HOW TO COMPLETE THIS TASK: How many lines in the records below include "monoclinic"? Answer with the number only.

(Collected data)

*** Block opens ***

First-principles data

formula, symmetry, case, functional, remark, result
Zr2N2BrI, Pmm2, -, HSE06+D3(BJ), -, ΔEf -1.85 eV/atom
rhombohedral Mg3IrO6, "R-3, #148", ε_biax = -2% in the (0001) plane, r2SCAN meta-GGA, -, spectral reflectance at 589 nm 30.08 %; n at 589 nm 1.726; k (589 nm) 1.563; n at 193 nm 2.229; k (193 nm) 1.315
rhombohedral BaNiGe2, "R-3m, #166", -, MACE-MPA-0 (machine-learned potential), -, bulk modulus B0 62 GPa
hexagonal ScTl3C3, "P6_3/mmc, #194", -, GGA-PBEsol, -, average DOS within approximately ±0.4 eV of the Fermi level 0.214 states/eV per atom; arithmetic mean of the Voigt and Reuss shear moduli 43.34 GPa; VRH-averaged elastic modulus E 112.5 GPa; elastic stiffness constant C11 192.2 GPa; elastic stiffness constant C12 102.5 GPa; elastic stiffness constant C13 51.04 GPa
Cr3Si-type V3Ge, -, under +1.8% shear between [110] and [001], HISS, -, average DOS within approximately ±0.2 eV of the Fermi level 0.755 states/eV per atom; elastic strain energy 0.383 meV per atom; shearing stress 0.724 GPa
rhombohedral FrCs2Ag3Sb2, "R-3m, #166", -, r2SCAN meta-GGA, -, θD from elastic constants 111.6 K
orthorhombic CoPt2Cu2Al, "Fmm2, #42", P = 6 GPa, DFT-LDA, -, average DOS within approximately ±0.2 eV of the Fermi level 0.817 states/eV per atom; spin polarization P close to the Fermi level -24.78 %; largest atomic spin magnetic moment 0.821 μ_B
tetragonal ZrTiSn2Se2, "P4mm, #99", -, GGA-PBEsol, -, mean atomic volume 20.5 Å3/atom
ZrScGa4, P6/mmm, -, BEEF-vdW, -, average DOS within approximately ±0.2 eV of the Fermi level 0.321 states/eV per atom
tetragonal CuC4N6, "P4_2/mnm, #136", at the lattice parameters of MnC4N6, GGA-PBEsol, -, arithmetic mean of the Voigt and Reuss shear moduli 8.27 GPa; VRH-averaged elastic modulus E 21.20 GPa; elastic stiffness constant C11 5.69 GPa; elastic stiffness constant C12 5.16 GPa; elastic stiffness constant C13 10.75 GPa; elastic stiffness constant C33 179.1 GPa
tetragonal BaAg2AlSe4, "I-42m, #121", -, PET-OMAD-S (machine-learned potential), -, lowest q = 0 optical phonon frequency ν_opt (minus sign if imaginary) -49.62 1/cm
cubic Ir2ZnGa, "Fm-3m, #225", -, HSE06 hybrid DFT, -, average DOS within approximately ±0.2 eV of the Fermi level 0.176 states/eV per atom; mean magnitude of the group velocity on the Fermi surface 13.14 10⁵ m/s
ThCr2Si2-type LaCo2Si2, I4/mmm, -, DFT-LDA, -, average DOS within approximately ±0.4 eV of the Fermi level 0.788 states/eV per atom
Ba3In2As2P2, Cm, -1.5% biaxial strain in the (001) plane, r2SCAN meta-GGA, -, computed min. direct gap 0.594 eV
MgCdZnSe3, P63mc, at 6 GPa, evGW0@r²SCAN, -, computed min. direct gap 2.713 eV; median photon energy of the optical transitions 7.315 eV
Sr3CaAu6Ag2, F222, at 0.5 GPa, r2SCAN meta-GGA, -, unit-cell edge length a 7.613 angstrom; cell length b 9.508 angstrom; unit-cell edge length c 16.36 angstrom; density 9.535 g/cm3; average distance from each atom to its closest neighbor 2.899 angstrom; min. Ca–1NN distance 3.255 angstrom
trigonal Hg3SiS2F6, "P-3m1, #164", -, HSE06+D3, -, computed Eg 4.49 eV
cubic Mg2Y6N, "Fm-3m, #225", -, HSE06 hybrid DFT, -, ΔEf -0.44 eV/atom
RbBaRhF6, F-43m, -, PET-MAD-S 1.6 (machine-learned potential), -, mean atomic volume 15.6 Å3/atom
monoclinic ZrTaSn2Te8, "P2/m, #10", -, r²SCAN+rVV10, doubtful: it includes the strain energy of another functional's geometry, ΔEf -0.42 eV/atom
rhombohedral Sr3Sn2GeF18, "R32, #155", -, GW (G0W0 from r²SCAN), -, lowest photon energy hν with α ≥ 10 μm⁻¹ 10.85 eV; spectral reflectance at 589 nm 2.090 %; n at 589 nm 1.338; k (589 nm) 0.000; n at 193 nm 1.379; k (193 nm) 0.000
orthorhombic Sc2TaNbO8, "Pnc2, #30", P = 4 GPa, HSE06 hybrid DFT, -, computed Eg 4.53 eV
tetragonal WNi8, "I4/mmm, #139", +1.2% uniaxial deformation along [100], MEAM (force field), -, mean atomic volume 11.4 Å3/atom
triclinic C7H7ClO4, "P-1, #2", P = 2 GPa, rVV10, without LO-TO splitting, ω_max(Γ) 3417 1/cm
hexagonal Pb3Si3N8, "P-6, #174", at the lattice parameters of Ge3Si3N8, HSE06 hybrid DFT, -, computed min. direct gap 1.569 eV
Pd3TaTeSe7, Pm, +2.4% uniaxial strain along [001], DFT-LDA, -, average DOS within approximately ±0.4 eV of the Fermi level 0.403 states/eV per atom
trigonal Co3CuMg2, "P3m1, #156", P = 4.5 GPa, r2SCAN meta-GGA, -, magnetic moment 0.82 μB/atom
MgCo2AsP, Fmm2, I4mm order, r2SCAN meta-GGA, -, unit-cell edge length a 5.372 angstrom; cell length b 5.373 angstrom; unit-cell edge length c 9.423 angstrom; density 6.058 g/cm3; average distance from each atom to its closest neighbor 2.345 angstrom
orthorhombic Zr8Co3Cu, "C222, #21", ε_biax = +0.5% in the (010) plane, MACE-MPA-0 (machine-learned potential), -, mean atomic volume 18.7 Å3/atom
BaGd2Se3, C2/m, -, GGA-PBEsol, -, ΔEf -1.97 eV/atom
Mo3Co2Cu3, P-62m, -, r2SCAN meta-GGA, -, density 9.404 g/cm3; average distance from each atom to its closest neighbor 2.508 angstrom; unit-cell edge length a 6.823 angstrom; unit-cell edge length c 2.612 angstrom; mean bond length between the Mo site and its 12 nearest neighbours 2.635 angstrom
monoclinic Pt5Se9Te, "Cm, #8", -3.6% uniaxial deformation along [001], rev-vdW-DF2, -, computed Eg 0.00 eV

*** Block closes ***

TASK RESPONSE: 2